▸ **AIM OF THE TASK**
Would you return, word for word, the lines of the data below from the line with "Computed values" through the line with "According to r²SCAN, tetragonal", and no others?

:: MATERIAL PROVIDED

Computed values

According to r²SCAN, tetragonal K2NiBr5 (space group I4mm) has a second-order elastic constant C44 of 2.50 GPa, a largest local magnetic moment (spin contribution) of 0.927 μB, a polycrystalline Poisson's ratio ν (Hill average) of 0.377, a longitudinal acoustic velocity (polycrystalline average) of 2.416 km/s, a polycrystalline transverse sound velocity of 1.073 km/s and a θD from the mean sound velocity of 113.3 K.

::::
:: MATERIAL PROVIDED

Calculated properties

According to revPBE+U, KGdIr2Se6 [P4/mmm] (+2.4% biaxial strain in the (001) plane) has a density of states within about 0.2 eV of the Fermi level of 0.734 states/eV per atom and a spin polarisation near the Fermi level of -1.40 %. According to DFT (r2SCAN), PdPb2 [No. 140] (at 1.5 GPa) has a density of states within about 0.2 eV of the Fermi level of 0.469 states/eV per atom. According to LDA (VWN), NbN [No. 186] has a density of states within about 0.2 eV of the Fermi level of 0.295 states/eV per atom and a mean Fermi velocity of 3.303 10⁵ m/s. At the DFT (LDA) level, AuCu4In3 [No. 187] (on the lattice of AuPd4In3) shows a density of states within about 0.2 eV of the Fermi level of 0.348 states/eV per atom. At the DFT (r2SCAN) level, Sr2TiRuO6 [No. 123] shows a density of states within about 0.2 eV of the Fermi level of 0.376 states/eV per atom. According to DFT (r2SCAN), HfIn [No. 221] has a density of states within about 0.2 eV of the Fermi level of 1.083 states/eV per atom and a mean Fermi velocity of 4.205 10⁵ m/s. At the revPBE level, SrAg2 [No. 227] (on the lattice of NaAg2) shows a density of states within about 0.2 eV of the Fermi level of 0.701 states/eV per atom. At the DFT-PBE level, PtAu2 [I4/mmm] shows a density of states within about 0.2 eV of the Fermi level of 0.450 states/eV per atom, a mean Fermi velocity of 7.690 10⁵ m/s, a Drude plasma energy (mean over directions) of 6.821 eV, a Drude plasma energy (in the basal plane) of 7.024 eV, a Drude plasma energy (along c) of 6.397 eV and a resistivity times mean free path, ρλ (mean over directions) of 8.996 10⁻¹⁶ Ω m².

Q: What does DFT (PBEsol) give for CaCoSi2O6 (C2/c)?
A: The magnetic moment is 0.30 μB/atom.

::::

▸ **SOLUTION TO THIS PROBLEM**
Computed values

According to r²SCAN, tetragonal K2NiBr5 (space group I4mm) has a second-order elastic constant C44 of 2.50 GPa, a largest local magnetic moment (spin contribution) of 0.927 μB, a polycrystalline Poisson's ratio ν (Hill average) of 0.377, a longitudinal acoustic velocity (polycrystalline average) of 2.416 km/s, a polycrystalline transverse sound velocity of 1.073 km/s and a θD from the mean sound velocity of 113.3 K.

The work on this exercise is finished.